DIRECTIONS
Scan the records beneath this line for the line holding "0.698 states/eV per atom" and the line holding "gap 0.000 eV", then transcribe exactly those two and all lines between.

EXERCISE INPUT
DFT results

crystal  space group  system  theory  remark  result
rhombohedral KNa₂BiBr₆  R3  neutral sodium vacancy defect (site 2 of 2), 30-atom supercell, elemental reference states  DFT-r2SCAN  -  E_form 4.50 eV
tetragonal Zr₂Nb₂Pd  I4/mmm  -  HSEsol  -  D(E) averaged from about 0.4 eV below to about 0.4 eV above E_F 0.698 states/eV per atom
monoclinic MgCd₂ZnO₄  Cm  aluminum dopant on a magnesium site (site 1 of 2), 1 of 4 replaced  DFT-r2SCAN  -  theoretical widest band gap in the vicinity of the Fermi level 0.795 eV; theoretical HOMO-LUMO gap 0.000 eV
In₂Te  -  film, in (110) orientation,, ≈12 Å thick, In → Tl substitution at the outermost In sites  DFT-PBEsol  -  E_vac − E_F 4.14 eV
TiWCu  -  film, in (100) orientation,, thickness ≈ 8 Å, indices referred to the ordered cell, Ag substituted for the outermost Cu  DFT-PBEsol  -  net magnetic moment μ 0.06 μ_B/atom
Mo3SnS4Se4  P3m1  -  r2SCAN+rVV10  -  D(E) averaged from about 0.4 eV below to about 0.4 eV above E_F 0.136 states/eV per atom
Au5Cu  -  (010) film, about 8 Å thick ({11-20} on the underlying hexagonal axes)  DFT-HSE06  -  E_vac − E_F 4.88 eV
tetragonal Co₄Ni  I4/m  -  DFT-HSE06  doubtful: the cell isn't fully relaxed  formation energy per atom -0.14 eV per atom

ANSWER BELOW
tetragonal Zr₂Nb₂Pd  I4/mmm  -  HSEsol  -  D(E) averaged from about 0.4 eV below to about 0.4 eV above E_F 0.698 states/eV per atom
monoclinic MgCd₂ZnO₄  Cm  aluminum dopant on a magnesium site (site 1 of 2), 1 of 4 replaced  DFT-r2SCAN  -  theoretical widest band gap in the vicinity of the Fermi level 0.795 eV; theoretical HOMO-LUMO gap 0.000 eV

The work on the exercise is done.